- _Your assignment_
Write down exactly the lines of the listing below, beginning with the one containing "Rh 4.407 0.009 13.402" and closing with the final line.

*** Opening Input for this task ***

Relaxed surfaces of IrPdO4 (P2/m)

Miller indices refer to the conventional cell with roughly a = 4.5 Å, b = 3.1 Å, c = 4.5 Å, beta = 90.3°. A slab's termination, or an adsorbate's site, needn't be the most stable one. Unless it was free, the lattice is the bulk crystal's, which may come from another functional.

A (10-1) slab (8 Ir, 32 O and 8 Pd atoms), relaxed in r2SCAN:
48
Lattice="3.1646 0 0 0 12.6946 0 0 0 26.2943" pbc="T T F"
O 1.582 3.156 7.118
O 1.582 9.504 7.118
O 0 1.218 8.164
O 0 5.052 8.212
O 0 7.565 8.164
O 0 11.399 8.212
Ir 0 3.13 8.293
Pd 1.582 6.301 8.331
Ir 0 9.477 8.293
Pd 1.582 12.648 8.331
O 1.582 3.139 9.496
O 1.582 9.487 9.496
O 1.582 0.413 10.441
O 1.582 6.761 10.441
O 0 4.646 11.264
O 0 10.993 11.264
Pd 1.582 3.361 11.496
Pd 1.582 9.708 11.495
Ir 0 0.186 11.613
Ir 0 6.533 11.614
O 0 2.113 11.768
O 0 8.46 11.768
O 1.582 0.016 12.812
O 1.582 6.363 12.812
O 1.582 3.63 13.482
O 1.582 9.977 13.482
O 0 1.533 14.526
O 0 7.88 14.526
Ir 0 3.46 14.681
Ir 0 9.808 14.681
Pd 1.582 0.285 14.799
Pd 1.582 6.633 14.799
O 0 5.347 15.03
O 0 11.695 15.03
O 1.582 3.233 15.853
O 1.582 9.58 15.853
O 1.582 0.507 16.798
O 1.582 6.854 16.798
Ir 0 0.516 18.001
Pd 1.582 3.693 17.963
Ir 0 6.863 18.002
Pd 1.582 10.04 17.963
O 0 2.428 18.13
O 0 4.942 18.082
O 0 8.776 18.131
O 0 11.289 18.082
O 1.582 0.49 19.176
O 1.582 6.837 19.176

A (10-2) slab (12 Ir, 48 O and 12 Pd atoms), relaxed in r2SCAN:
72
Lattice="6.3293 0 0 0 9.9513 0 0 0 26.6879" pbc="T T F"
O 1.582 2.767 7.105
O 4.747 2.777 7.091
O 0.015 0.581 7.34
O 3.149 0.581 7.34
Pd 1.582 9.435 7.374
Ir 3.172 2.205 8.138
Ir 6.322 2.205 8.138
O 3.165 3.987 8.842
O 6.329 3.987 8.842
O 1.582 8.462 9.146
O 4.747 8.58 9.187
O 1.582 1.731 9.279
O 4.747 1.758 9.271
Pd 1.582 5.148 9.273
Pd 4.747 5.145 9.268
O 3.173 6.392 9.416
O 6.321 6.392 9.416
Ir 3.191 8.102 10.282
Ir 6.303 8.102 10.282
O 0 9.892 10.996
O 3.165 9.892 10.996
Pd 1.582 1.206 11.222
Pd 4.747 1.207 11.218
O 1.582 4.717 11.39
O 4.747 4.708 11.381
O 1.582 7.611 11.372
O 4.747 7.597 11.384
O 0.002 2.468 11.487
O 3.162 2.468 11.487
Ir 0.001 4.138 12.432
Ir 3.164 4.138 12.432
O 1.582 0.778 13.175
O 4.747 0.775 13.169
O 0.001 5.887 13.225
O 3.163 5.887 13.225
Pd 1.582 7.158 13.327
Pd 4.747 7.152 13.359
O 1.582 3.585 13.516
O 4.747 3.582 13.511
O 3.166 8.423 13.461
O 6.328 8.423 13.461
Ir 0 0.222 14.254
Ir 3.165 0.222 14.254
O 3.167 1.892 15.199
O 6.327 1.892 15.199
O 1.582 6.714 15.301
O 4.747 6.699 15.313
O 1.582 9.602 15.305
O 4.747 9.594 15.295
Pd 1.582 3.153 15.468
Pd 4.747 3.153 15.464
O 0 4.419 15.69
O 3.164 4.419 15.69
Ir 0.026 6.209 16.404
Ir 3.138 6.209 16.404
O 0.008 7.92 17.269
O 3.157 7.92 17.269
O 1.582 2.602 17.415
O 4.747 2.629 17.406
Pd 1.582 9.166 17.418
Pd 4.747 9.163 17.413
O 1.582 5.732 17.498
O 4.747 5.85 17.539
O 0.001 0.373 17.844
O 3.164 0.373 17.844
Ir 0.007 2.155 18.548
Ir 3.157 2.155 18.548
O 3.18 3.779 19.346
O 6.314 3.779 19.346
Pd 4.747 4.877 19.311
O 1.582 1.583 19.595
O 4.747 1.593 19.581

Relaxed surfaces of Rh4AlMg3 (Im-3m)

Miller indices refer to the conventional cell with roughly a = 6.1 Å. A slab's termination, or an adsorbate's site, needn't be the most stable one. Unless it was free, the lattice is the bulk crystal's, which may come from another functional.

A (110) slab (3 Al, 9 Mg and 12 Rh atoms), relaxed in r2SCAN with the first 8 atoms held:
24
Lattice="5.2879 0 0 -1.7626 4.9855 0 0 0 25.1338" pbc="T T F"
Al 0 0 11.488
Rh 2.644 0 11.488
Rh -0.881 2.493 11.488
Mg 1.763 2.493 11.488
Rh 0.881 1.246 13.646
Mg 3.525 1.246 13.646
Mg 0 3.739 13.646
Rh 2.644 3.739 13.646
Mg 0 0 7.035
Rh 2.644 0 7.215
Rh -0.881 2.493 7.215
Al 1.763 2.493 7.316
Rh 0.865 1.224 9.333
Mg 3.521 1.249 9.334
Mg 0.004 3.736 9.334
Rh 2.66 3.762 9.333
Al 1.763 2.493 15.681
Mg 0 0 15.795
Rh 2.644 0 15.854
Rh -0.881 2.493 15.854
Rh 1.004 1.42 17.791
Rh 2.521 3.566 17.791
Mg 3.678 1.138 18.117
Mg -0.153 3.847 18.117

A (100) slab (4 Al, 12 Mg and 16 Rh atoms), relaxed in r2SCAN with the first 16 atoms held:
32
Lattice="6.1059 0 0 0 6.1059 0 0 0 25.0253" pbc="T T F"
Rh 1.526 1.526 10.223
Rh 4.579 1.526 10.223
Rh 1.526 4.579 10.223
Rh 4.579 4.579 10.223
Al 0 0 11.749
Mg 3.053 0 11.749
Mg 0 3.053 11.749
Mg 3.053 3.053 11.749
Rh 1.526 1.526 13.276
Rh 4.579 1.526 13.276
Rh 1.526 4.579 13.276
Rh 4.579 4.579 13.276
Mg 0 0 14.802
Mg 3.053 0 14.802
Mg 0 3.053 14.802
Al 3.053 3.053 14.802
Rh 1.689 1.689 7.296
Rh 4.417 1.689 7.296
Rh 1.689 4.417 7.296
Rh 4.417 4.417 7.296
Mg 0 0 8.534
Mg 3.053 0 8.724
Mg 0 3.053 8.724
Al 3.053 3.053 8.855
Rh 1.548 1.548 16.397
Rh 4.558 1.548 16.397
Rh 1.548 4.558 16.397
Rh 4.558 4.558 16.397
Al 0 0 17.508
Mg 3.053 0 17.857
Mg 0 3.053 17.857
Mg 3.053 3.053 17.873

A (310) slab (6 Al, 18 Mg and 24 Rh atoms), relaxed in r2SCAN with the first 16 atoms held:
48
Lattice="6.1059 0 0 -3.053 9.6543 0 0 0 24.9597" pbc="T T F"
Mg 0 0.965 11.032
Mg 3.053 0.965 11.032
Rh -1.526 5.793 11.032
Rh 1.526 5.793 11.032
Al 0 3.862 11.997
Mg 3.053 3.862 11.997
Rh -1.526 8.689 11.997
Rh 1.526 8.689 11.997
Rh 1.526 1.931 12.963
Rh 4.579 1.931 12.963
Mg 0 6.758 12.963
Mg 3.053 6.758 12.963
Mg 0 0 13.928
Al 3.053 0 13.928
Rh -1.526 4.827 13.928
Rh 1.526 4.827 13.928
Mg 0 8.547 7.207
Mg 3.053 8.581 7.177
Rh 1.666 3.849 7.344
Rh 4.44 3.849 7.344
Mg 0 1.948 8.004
Rh -1.598 6.71 8.194
Rh 1.598 6.71 8.194
Al 3.053 1.973 8.294
Rh 1.524 0.022 9.005
Rh 4.582 0.022 9.005
Mg 0 4.827 9.083
Mg 3.053 4.808 9.217
Mg 0 7.734 10.039
Rh 1.49 2.884 10.074
Rh 4.616 2.884 10.074
Al 3.053 7.735 10.056
Mg 0 2.905 14.862
Mg 3.053 2.888 14.921
Rh -1.515 7.772 14.936
Rh 1.515 7.772 14.936
Al 3.053 5.824 15.681
Mg 0 5.807 15.799
Rh 1.563 0.932 15.944
Rh 4.543 0.932 15.944
Rh 1.559 3.952 16.835
Rh 4.547 3.952 16.835
Mg 3.053 8.719 16.938
Mg 0 8.569 16.992
Al 0 2.16 17.423
Rh -1.7 6.524 17.587
Rh 1.7 6.524 17.587
Mg 3.053 2.042 17.806

A (211) slab (5 Al, 15 Mg and 20 Rh atoms), relaxed in r2SCAN:
40
Lattice="5.2879 0 0 0 8.6351 0 0 0 26.8036" pbc="T T F"
Mg 0.078 2.192 7.15
Rh 2.749 1.853 7.346
Mg 3.356 4.301 8.245
Rh 0.889 0.046 8.456
Al 3.638 -0.001 8.618
Rh 0.696 4.346 8.591
Rh 4.466 6.437 9.582
Mg 1.815 6.514 9.606
Mg 1.762 2.184 9.707
Rh 4.413 2.213 9.676
Mg 0.009 0.014 10.925
Rh 2.645 0.012 10.945
Rh 2.675 4.351 10.88
Al 0.005 4.314 10.976
Mg 3.532 2.18 12.148
Mg 3.554 6.487 12.129
Rh 0.887 2.171 12.182
Rh 0.912 6.491 12.152
Al 1.763 0.006 13.402
Rh 4.407 0.009 13.402
Mg 1.763 4.337 13.402
Rh 4.407 4.334 13.402
Rh 2.638 2.171 14.622
Mg 5.281 2.18 14.655
Rh 2.613 6.491 14.651
Mg 5.259 6.487 14.675
Al 3.52 4.314 15.828
Rh 0.881 0.012 15.858
Mg 3.516 0.014 15.879
Rh 0.85 4.351 15.924
Mg 1.763 2.184 17.097
Rh 4.4 2.213 17.128
Rh 4.347 6.437 17.221
Mg 1.71 6.514 17.197
Al 5.175 -0.001 18.186
Rh 2.829 4.346 18.212
Rh 2.637 0.046 18.348
Mg 0.17 4.301 18.558
Rh 0.776 1.853 19.457
Mg 3.447 2.192 19.654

*** Closing Input for this task ***

- _Output for this task_
Rh 4.407 0.009 13.402
Mg 1.763 4.337 13.402
Rh 4.407 4.334 13.402
Rh 2.638 2.171 14.622
Mg 5.281 2.18 14.655
Rh 2.613 6.491 14.651
Mg 5.259 6.487 14.675
Al 3.52 4.314 15.828
Rh 0.881 0.012 15.858
Mg 3.516 0.014 15.879
Rh 0.85 4.351 15.924
Mg 1.763 2.184 17.097
Rh 4.4 2.213 17.128
Rh 4.347 6.437 17.221
Mg 1.71 6.514 17.197
Al 5.175 -0.001 18.186
Rh 2.829 4.346 18.212
Rh 2.637 0.046 18.348
Mg 0.17 4.301 18.558
Rh 0.776 1.853 19.457
Mg 3.447 2.192 19.654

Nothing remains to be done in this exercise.